Below are several records. Retype exactly those lines running from the one with "Values estimated by" through the one with "gap | 13.0 |", end lines included, and no others.

[Saved entries]

# # # # # # #

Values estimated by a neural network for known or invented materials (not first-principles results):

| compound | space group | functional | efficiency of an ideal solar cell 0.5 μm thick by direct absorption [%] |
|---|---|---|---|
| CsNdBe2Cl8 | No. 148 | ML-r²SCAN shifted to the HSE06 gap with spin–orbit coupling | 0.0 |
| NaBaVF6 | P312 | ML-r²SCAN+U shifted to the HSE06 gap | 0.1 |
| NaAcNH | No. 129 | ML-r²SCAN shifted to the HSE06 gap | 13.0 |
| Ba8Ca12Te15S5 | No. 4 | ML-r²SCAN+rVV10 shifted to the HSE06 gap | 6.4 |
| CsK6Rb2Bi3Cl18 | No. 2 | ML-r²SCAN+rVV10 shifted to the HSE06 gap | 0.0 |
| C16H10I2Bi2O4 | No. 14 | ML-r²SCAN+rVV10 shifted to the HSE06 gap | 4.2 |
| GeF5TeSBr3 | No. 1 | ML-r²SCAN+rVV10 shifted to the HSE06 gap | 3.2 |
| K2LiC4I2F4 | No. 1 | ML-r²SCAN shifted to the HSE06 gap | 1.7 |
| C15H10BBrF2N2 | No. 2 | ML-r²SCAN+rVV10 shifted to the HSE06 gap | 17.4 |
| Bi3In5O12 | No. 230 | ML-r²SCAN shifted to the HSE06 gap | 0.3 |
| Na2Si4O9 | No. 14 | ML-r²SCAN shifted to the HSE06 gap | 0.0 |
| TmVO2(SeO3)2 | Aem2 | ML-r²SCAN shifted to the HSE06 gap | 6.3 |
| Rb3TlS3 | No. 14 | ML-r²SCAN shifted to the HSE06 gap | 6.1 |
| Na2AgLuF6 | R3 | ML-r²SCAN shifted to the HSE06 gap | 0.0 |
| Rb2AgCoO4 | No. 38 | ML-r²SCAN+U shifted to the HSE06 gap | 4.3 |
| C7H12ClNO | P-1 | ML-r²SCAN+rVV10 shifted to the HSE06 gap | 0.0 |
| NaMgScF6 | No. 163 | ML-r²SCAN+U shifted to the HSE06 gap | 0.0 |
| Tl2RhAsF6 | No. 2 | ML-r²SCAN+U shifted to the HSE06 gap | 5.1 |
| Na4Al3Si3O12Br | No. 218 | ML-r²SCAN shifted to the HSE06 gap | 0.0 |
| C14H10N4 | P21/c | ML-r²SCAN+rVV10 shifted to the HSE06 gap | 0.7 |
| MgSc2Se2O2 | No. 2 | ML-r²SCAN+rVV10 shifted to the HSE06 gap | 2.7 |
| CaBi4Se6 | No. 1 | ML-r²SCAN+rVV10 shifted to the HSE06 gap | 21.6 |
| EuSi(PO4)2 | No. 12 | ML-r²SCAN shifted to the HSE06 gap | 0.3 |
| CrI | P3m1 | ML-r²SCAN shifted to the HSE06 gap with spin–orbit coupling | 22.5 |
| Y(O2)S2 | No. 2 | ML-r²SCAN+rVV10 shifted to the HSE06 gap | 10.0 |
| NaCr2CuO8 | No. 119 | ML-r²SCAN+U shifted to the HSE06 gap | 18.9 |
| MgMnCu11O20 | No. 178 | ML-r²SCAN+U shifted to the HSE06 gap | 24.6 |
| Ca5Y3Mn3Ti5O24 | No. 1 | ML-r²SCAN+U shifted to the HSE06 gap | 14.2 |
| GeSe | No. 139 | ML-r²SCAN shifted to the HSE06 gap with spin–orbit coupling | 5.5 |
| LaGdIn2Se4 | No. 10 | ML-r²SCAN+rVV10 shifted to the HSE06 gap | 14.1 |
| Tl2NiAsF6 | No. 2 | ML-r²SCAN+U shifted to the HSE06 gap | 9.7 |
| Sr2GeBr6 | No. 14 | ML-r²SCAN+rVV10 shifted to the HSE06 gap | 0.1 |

# # # # # # #

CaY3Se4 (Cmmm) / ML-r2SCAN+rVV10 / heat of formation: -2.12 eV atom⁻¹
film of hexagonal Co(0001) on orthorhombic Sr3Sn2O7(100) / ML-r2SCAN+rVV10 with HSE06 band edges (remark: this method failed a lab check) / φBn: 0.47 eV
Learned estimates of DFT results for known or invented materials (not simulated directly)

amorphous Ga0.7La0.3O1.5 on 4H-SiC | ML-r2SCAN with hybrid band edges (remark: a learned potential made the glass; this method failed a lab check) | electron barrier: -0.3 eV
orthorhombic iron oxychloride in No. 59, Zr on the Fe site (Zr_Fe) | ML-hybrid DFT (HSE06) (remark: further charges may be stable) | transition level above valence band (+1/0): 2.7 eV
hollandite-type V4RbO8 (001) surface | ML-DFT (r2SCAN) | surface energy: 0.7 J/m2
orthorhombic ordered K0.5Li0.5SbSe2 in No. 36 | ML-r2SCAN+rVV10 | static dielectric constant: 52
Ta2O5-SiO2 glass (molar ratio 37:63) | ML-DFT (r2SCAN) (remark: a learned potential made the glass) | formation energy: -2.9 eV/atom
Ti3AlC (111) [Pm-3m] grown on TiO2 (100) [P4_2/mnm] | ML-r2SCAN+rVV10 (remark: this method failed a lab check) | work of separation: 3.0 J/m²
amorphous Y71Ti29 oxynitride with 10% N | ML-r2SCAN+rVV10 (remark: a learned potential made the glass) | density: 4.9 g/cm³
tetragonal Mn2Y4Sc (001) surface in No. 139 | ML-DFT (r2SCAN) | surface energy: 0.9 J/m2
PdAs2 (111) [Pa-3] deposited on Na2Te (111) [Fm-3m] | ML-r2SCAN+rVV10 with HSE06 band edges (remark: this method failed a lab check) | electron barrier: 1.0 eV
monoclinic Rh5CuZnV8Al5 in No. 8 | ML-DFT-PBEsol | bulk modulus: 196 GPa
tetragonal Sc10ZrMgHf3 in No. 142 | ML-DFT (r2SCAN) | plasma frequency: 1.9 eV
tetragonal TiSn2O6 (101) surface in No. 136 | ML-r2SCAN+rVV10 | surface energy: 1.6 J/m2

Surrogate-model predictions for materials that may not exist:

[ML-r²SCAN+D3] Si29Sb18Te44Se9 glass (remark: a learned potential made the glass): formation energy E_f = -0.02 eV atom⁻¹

# # # # # # #

» **Task answer**
Values estimated by a neural network for known or invented materials (not first-principles results):

| compound | space group | functional | efficiency of an ideal solar cell 0.5 μm thick by direct absorption [%] |
|---|---|---|---|
| CsNdBe2Cl8 | No. 148 | ML-r²SCAN shifted to the HSE06 gap with spin–orbit coupling | 0.0 |
| NaBaVF6 | P312 | ML-r²SCAN+U shifted to the HSE06 gap | 0.1 |
| NaAcNH | No. 129 | ML-r²SCAN shifted to the HSE06 gap | 13.0 |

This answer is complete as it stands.